* WORK ITEM: Find "monoclinic FeSb3O7(001) slab" and "chalcopyrite zinc germanium" in the records below. Copy the lines holding them and every line between, exactly, and no others.

BEGIN

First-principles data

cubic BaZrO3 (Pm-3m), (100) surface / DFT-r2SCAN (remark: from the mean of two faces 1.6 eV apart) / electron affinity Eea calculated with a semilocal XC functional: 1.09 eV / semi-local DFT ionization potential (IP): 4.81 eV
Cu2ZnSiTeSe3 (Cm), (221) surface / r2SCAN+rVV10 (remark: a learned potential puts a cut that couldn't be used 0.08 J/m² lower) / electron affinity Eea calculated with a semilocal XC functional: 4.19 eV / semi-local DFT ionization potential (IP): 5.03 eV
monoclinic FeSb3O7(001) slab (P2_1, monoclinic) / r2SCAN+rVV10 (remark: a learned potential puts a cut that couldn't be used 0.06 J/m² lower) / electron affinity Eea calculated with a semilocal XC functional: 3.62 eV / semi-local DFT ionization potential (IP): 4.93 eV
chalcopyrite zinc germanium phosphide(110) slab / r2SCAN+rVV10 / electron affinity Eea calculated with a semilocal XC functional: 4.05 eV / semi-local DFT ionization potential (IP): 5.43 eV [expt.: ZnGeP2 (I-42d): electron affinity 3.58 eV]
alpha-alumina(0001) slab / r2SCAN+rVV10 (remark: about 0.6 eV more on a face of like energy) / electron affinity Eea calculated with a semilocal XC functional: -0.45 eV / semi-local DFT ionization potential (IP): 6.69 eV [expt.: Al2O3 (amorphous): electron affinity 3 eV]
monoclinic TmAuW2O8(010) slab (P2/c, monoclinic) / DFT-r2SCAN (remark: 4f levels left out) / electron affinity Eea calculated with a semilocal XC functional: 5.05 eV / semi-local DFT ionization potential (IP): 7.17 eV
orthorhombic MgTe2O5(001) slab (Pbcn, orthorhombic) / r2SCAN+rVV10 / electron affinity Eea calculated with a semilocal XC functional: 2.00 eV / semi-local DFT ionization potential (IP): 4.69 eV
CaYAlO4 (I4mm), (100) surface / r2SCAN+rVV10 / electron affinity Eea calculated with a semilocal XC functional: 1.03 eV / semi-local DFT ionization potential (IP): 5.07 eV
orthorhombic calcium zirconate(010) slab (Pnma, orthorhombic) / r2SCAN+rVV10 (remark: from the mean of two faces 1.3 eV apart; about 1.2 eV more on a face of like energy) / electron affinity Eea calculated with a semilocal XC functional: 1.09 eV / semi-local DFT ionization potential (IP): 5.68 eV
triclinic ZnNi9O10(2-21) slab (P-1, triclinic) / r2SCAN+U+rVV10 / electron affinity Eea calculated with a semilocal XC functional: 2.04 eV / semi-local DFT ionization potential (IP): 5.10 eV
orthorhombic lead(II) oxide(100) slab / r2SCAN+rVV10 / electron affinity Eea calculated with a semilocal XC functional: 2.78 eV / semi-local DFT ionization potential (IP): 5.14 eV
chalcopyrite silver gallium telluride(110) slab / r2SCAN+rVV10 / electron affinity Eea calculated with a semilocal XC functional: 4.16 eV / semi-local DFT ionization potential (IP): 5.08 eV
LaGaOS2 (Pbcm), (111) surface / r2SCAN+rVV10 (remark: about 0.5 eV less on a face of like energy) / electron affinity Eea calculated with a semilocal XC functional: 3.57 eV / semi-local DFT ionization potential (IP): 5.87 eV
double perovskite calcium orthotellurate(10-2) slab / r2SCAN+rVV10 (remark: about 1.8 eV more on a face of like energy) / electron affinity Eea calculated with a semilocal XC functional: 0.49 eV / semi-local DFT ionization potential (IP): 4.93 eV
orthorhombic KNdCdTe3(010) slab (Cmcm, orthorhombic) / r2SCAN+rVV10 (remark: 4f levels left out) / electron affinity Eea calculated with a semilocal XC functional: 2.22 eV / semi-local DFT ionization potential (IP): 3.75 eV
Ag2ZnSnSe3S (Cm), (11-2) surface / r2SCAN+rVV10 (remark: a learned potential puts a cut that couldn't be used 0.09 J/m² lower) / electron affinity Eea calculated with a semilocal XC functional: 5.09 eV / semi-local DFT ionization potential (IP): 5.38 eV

END
BEGIN

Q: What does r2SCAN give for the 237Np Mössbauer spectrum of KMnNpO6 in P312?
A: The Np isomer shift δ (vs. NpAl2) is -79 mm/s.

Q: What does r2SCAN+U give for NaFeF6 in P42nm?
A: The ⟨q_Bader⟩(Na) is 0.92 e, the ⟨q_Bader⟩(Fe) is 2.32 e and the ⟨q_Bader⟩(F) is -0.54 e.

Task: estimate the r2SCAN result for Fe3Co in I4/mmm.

END

* EXERCISE SOLUTION:
monoclinic FeSb3O7(001) slab (P2_1, monoclinic) / r2SCAN+rVV10 (remark: a learned potential puts a cut that couldn't be used 0.06 J/m² lower) / electron affinity Eea calculated with a semilocal XC functional: 3.62 eV / semi-local DFT ionization potential (IP): 4.93 eV
chalcopyrite zinc germanium phosphide(110) slab / r2SCAN+rVV10 / electron affinity Eea calculated with a semilocal XC functional: 4.05 eV / semi-local DFT ionization potential (IP): 5.43 eV [expt.: ZnGeP2 (I-42d): electron affinity 3.58 eV]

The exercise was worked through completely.